◆ Task objective ◆
Below are the records; give again exactly the line with "5.18 W m-1 K-1.", the line with "When ScAl$_2$TiO$_6$ (R3)", and each line that lies between them, and nothing besides.

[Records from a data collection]
DFT results

When BaMg$_2$Ga$_2$N$_4$ (C2/m) (temperature: 300) is calculated with Boltzmann equation in PET-MAD, on a structure that the potential relaxed and DFT didn't, the κ$_C$/(κ$_P$ + κ$_C$) at 300 K (phonon BTE, ML potential) is 3.00 %, the Γ$_{4ph}$/Γ$_{total}$ of heat-carrying modes (300 K, BTE, ML potential) is 7.0 %, the phonon MFP at 50% of cumulative κ$_L$ at 300 K from the Boltzmann transport equation with an MLIP is 46.0 nm, the κ$_{ph}$(300 K) along a from Boltzmann transport with a machine-learned force field is 6.95 W m-1 K-1, the b-axis lattice thermal conductivity at 300 K (machine-learned interatomic potential, phonon BTE) is 11.36 W m-1 K-1 and the phonon thermal conductivity along the c axis at 300 K from the BTE with an ML potential is 5.91 W m-1 K-1.

We ran Boltzmann equation in PET-MAD, on a structure that the potential relaxed and DFT didn't on Bi$_5$Rh$_7$Se$_{11}$ (R3) (temperature: 300) and found that its κ$_C$/(κ$_P$ + κ$_C$) at 300 K (phonon BTE, ML potential) is 1.71 %, its Γ$_{4ph}$/Γ$_{total}$ of heat-carrying modes (300 K, BTE, ML potential) is 2.2 %, its phonon MFP at 50% of cumulative κ$_L$ at 300 K from the Boltzmann transport equation with an MLIP is 100.1 nm, its κ$_{ph}$(300 K) along a from Boltzmann transport with a machine-learned force field is 5.52 W m-1 K-1, its b-axis lattice thermal conductivity at 300 K (machine-learned interatomic potential, phonon BTE) is 5.52 W m-1 K-1 and its phonon thermal conductivity along the c axis at 300 K from the BTE with an ML potential is 5.18 W m-1 K-1.

When ScAl$_2$TiO$_6$ (R3) (temperature: 300, grain: 20) is calculated with Boltzmann equation in PET-MAD, on a structure that the potential relaxed and DFT didn't, the κ$_C$/(κ$_P$ + κ$_C$) at 300 K (phonon BTE, ML potential) is 4.43 %, the Γ$_{4ph}$/Γ$_{total}$ of heat-carrying modes (300 K, BTE, ML potential) is 2.6 %, the phonon MFP at 50% of cumulative κ$_L$ at 300 K from the Boltzmann transport equation with an MLIP is 38.8 nm, the κ$_{ph}$(300 K) along a from Boltzmann transport with a machine-learned force field is 11.92 W m-1 K-1, the b-axis lattice thermal conductivity at 300 K (machine-learned interatomic potential, phonon BTE) is 11.92 W m-1 K-1 and the phonon thermal conductivity along the c axis at 300 K from the BTE with an ML potential is 10.64 W m-1 K-1.

We ran Boltzmann equation in PET-MAD, on a structure that the potential relaxed and DFT didn't on AgZn$_2$Pd$_2$AuO$_6$ (Cm) (temperature: 300) and found that its κ$_C$/(κ$_P$ + κ$_C$) at 300 K (phonon BTE, ML potential) is 1.96 %, its Γ$_{4ph}$/Γ$_{total}$ of heat-carrying modes (300 K, BTE, ML potential) is 10.9 %, its phonon MFP at 50% of cumulative κ$_L$ at 300 K from the Boltzmann transport equation with an MLIP is 18.7 nm, its κ$_{ph}$(300 K) along a from Boltzmann transport with a machine-learned force field is 4.24 W m-1 K-1, its b-axis lattice thermal conductivity at 300 K (machine-learned interatomic potential, phonon BTE) is 14.38 W m-1 K-1 and its phonon thermal conductivity along the c axis at 300 K from the BTE with an ML potential is 4.53 W m-1 K-1.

◆ Task answer ◆
We ran Boltzmann equation in PET-MAD, on a structure that the potential relaxed and DFT didn't on Bi$_5$Rh$_7$Se$_{11}$ (R3) (temperature: 300) and found that its κ$_C$/(κ$_P$ + κ$_C$) at 300 K (phonon BTE, ML potential) is 1.71 %, its Γ$_{4ph}$/Γ$_{total}$ of heat-carrying modes (300 K, BTE, ML potential) is 2.2 %, its phonon MFP at 50% of cumulative κ$_L$ at 300 K from the Boltzmann transport equation with an MLIP is 100.1 nm, its κ$_{ph}$(300 K) along a from Boltzmann transport with a machine-learned force field is 5.52 W m-1 K-1, its b-axis lattice thermal conductivity at 300 K (machine-learned interatomic potential, phonon BTE) is 5.52 W m-1 K-1 and its phonon thermal conductivity along the c axis at 300 K from the BTE with an ML potential is 5.18 W m-1 K-1.

When ScAl$_2$TiO$_6$ (R3) (temperature: 300, grain: 20) is calculated with Boltzmann equation in PET-MAD, on a structure that the potential relaxed and DFT didn't, the κ$_C$/(κ$_P$ + κ$_C$) at 300 K (phonon BTE, ML potential) is 4.43 %, the Γ$_{4ph}$/Γ$_{total}$ of heat-carrying modes (300 K, BTE, ML potential) is 2.6 %, the phonon MFP at 50% of cumulative κ$_L$ at 300 K from the Boltzmann transport equation with an MLIP is 38.8 nm, the κ$_{ph}$(300 K) along a from Boltzmann transport with a machine-learned force field is 11.92 W m-1 K-1, the b-axis lattice thermal conductivity at 300 K (machine-learned interatomic potential, phonon BTE) is 11.92 W m-1 K-1 and the phonon thermal conductivity along the c axis at 300 K from the BTE with an ML potential is 10.64 W m-1 K-1.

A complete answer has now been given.